TASK INSTRUCTIONS
Which lines of the records contain "fault"? Collect every one of them.

EXTRACTED DATA
Relaxed structures from a DFT study of S on Si's site at the quadruple Shockley stacking fault (4,4) on (0001) in SiC (P63mc); 4H polytype

They can include metastable forms, forms that only their symmetry keeps from distorting, and reference structures, such as a clean host or a free molecule. Many lattices were held, and may come from another functional. Learned potentials proposed many of the starting structures, and made any amorphous part.

A periodic cell with the fault and a point defect at one site (144 C, 1 S and 143 Si atoms), relaxed in r2SCAN:
288
Lattice="9.2277 -5.3276 0 0 10.6552 0 0 0 30.1986" pbc="T T T"
Si 4.618 -2.667 0.006
Si 7.694 -2.667 0.007
Si 0.004 -0.003 0.007
Si 3.08 -0.003 0.006
Si 6.156 -0.003 0.006
Si 1.542 2.661 0.007
Si 4.618 2.661 0.006
Si 7.694 2.661 0.006
Si 0.005 5.324 0.007
Si 3.08 5.324 0.006
Si 6.156 5.324 0.007
Si 1.542 7.988 0.006
C 4.616 -2.666 1.898
C 7.692 -2.666 1.899
C 0.002 -0.002 1.898
C 3.078 -0.002 1.898
C 6.154 -0.002 1.898
C 1.54 2.662 1.898
C 4.616 2.662 1.898
C 7.692 2.662 1.898
C 0.002 5.326 1.898
C 3.078 5.326 1.898
C 6.154 5.326 1.898
C 1.54 7.99 1.898
Si 6.154 -3.553 2.524
Si 1.54 -0.89 2.524
Si 4.616 -0.89 2.524
Si 7.692 -0.889 2.524
Si 0.002 1.774 2.524
Si 3.078 1.774 2.524
Si 6.154 1.774 2.524
Si 1.54 4.438 2.524
Si 4.616 4.438 2.524
Si 7.692 4.438 2.524
Si 0.002 7.102 2.524
Si 3.078 7.102 2.524
C 6.152 -3.552 4.41
C 1.538 -0.888 4.41
C 4.614 -0.888 4.409
C 7.69 -0.888 4.41
C 0 1.775 4.41
C 3.076 1.775 4.409
C 6.152 1.775 4.409
C 1.538 4.439 4.409
C 4.614 4.439 4.41
C 7.69 4.439 4.409
C 0 7.103 4.41
C 3.076 7.103 4.409
Si 7.689 -4.44 5.042
Si 3.076 -1.776 5.043
Si 6.151 -1.776 5.042
Si 1.538 0.887 5.042
Si 4.614 0.887 5.043
Si 7.69 0.888 5.042
Si -0.001 3.552 5.042
Si 3.075 3.551 5.042
Si 6.152 3.551 5.042
Si 1.538 6.215 5.042
Si 4.613 6.215 5.042
Si 0 8.88 5.042
C 7.687 -4.438 6.934
C 3.074 -1.775 6.935
C 6.149 -1.775 6.934
C 9.225 -1.775 6.934
C 1.536 0.889 6.934
C 4.612 0.889 6.935
C 7.688 0.89 6.934
C 3.073 3.552 6.933
C 6.15 3.553 6.934
C 9.226 3.554 6.933
C 1.536 6.216 6.934
C 4.611 6.216 6.934
Si 6.148 -3.55 7.56
Si 9.225 -3.551 7.56
Si 1.536 -0.887 7.561
Si 4.611 -0.887 7.562
Si 7.687 -0.886 7.56
Si 3.074 1.776 7.561
Si 6.15 1.777 7.562
Si 9.226 1.779 7.559
Si 1.535 4.44 7.56
Si 4.61 4.44 7.559
Si 7.688 4.441 7.56
Si 3.074 7.104 7.562
C 6.146 -3.549 9.445
C 9.224 -3.55 9.445
C 1.535 -0.886 9.447
C 4.609 -0.886 9.45
C 7.684 -0.885 9.445
C 3.072 1.777 9.447
C 6.149 1.779 9.449
C 9.224 1.782 9.444
C 1.533 4.441 9.446
C 4.607 4.439 9.444
C 7.686 4.443 9.446
C 3.072 7.104 9.449
Si 9.225 -5.325 10.074
Si 4.609 -2.662 10.078
Si 7.684 -2.661 10.072
Si 3.071 0.003 10.079
Si 6.147 0.003 10.077
Si 9.222 0.007 10.069
Si 1.533 2.665 10.074
Si 4.609 2.665 10.076
Si 7.687 2.669 10.076
Si 3.07 5.327 10.076
Si 6.143 5.329 10.069
Si 1.534 7.995 10.076
C 9.219 0.012 11.949
C 6.136 5.329 11.949
C 9.221 -5.323 11.961
C 4.606 -2.66 11.967
C 7.683 -2.66 11.954
C 3.066 0.005 11.969
C 6.144 0.004 11.967
C 1.531 2.667 11.961
C 4.607 2.665 11.965
C 7.685 2.672 11.965
C 3.066 5.327 11.965
C 1.533 7.996 11.965
Si 3.069 -1.771 12.594
Si 6.149 -1.775 12.592
Si 9.22 -1.761 12.575
Si 1.524 0.896 12.595
Si 4.606 0.891 12.594
Si 7.684 0.895 12.589
Si 3.067 3.55 12.592
Si 6.144 3.558 12.587
Si 9.225 3.56 12.591
Si 1.528 6.219 12.587
Si 4.604 6.217 12.589
Si 7.673 6.214 12.575
C 9.221 -1.746 14.439
C 7.66 6.206 14.439
C 3.065 -1.767 14.49
C 6.149 -1.775 14.478
C 1.505 0.906 14.496
C 4.601 0.892 14.49
C 7.68 0.9 14.475
C 3.067 3.545 14.489
C 6.142 3.557 14.475
C 1.529 6.221 14.475
C 4.598 6.217 14.475
C 0.001 8.889 14.488
Si 9.148 -3.506 15.107
Si 1.531 -0.86 15.099
Si 4.615 -0.889 15.109
Si 7.688 -0.882 15.112
Si 3.048 1.767 15.099
Si 6.145 1.785 15.107
Si 9.221 1.784 15.104
Si 1.521 4.44 15.099
Si 4.603 4.441 15.104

COMPLETED TASK
Relaxed structures from a DFT study of S on Si's site at the quadruple Shockley stacking fault (4,4) on (0001) in SiC (P63mc); 4H polytype
A periodic cell with the fault and a point defect at one site (144 C, 1 S and 143 Si atoms), relaxed in r2SCAN:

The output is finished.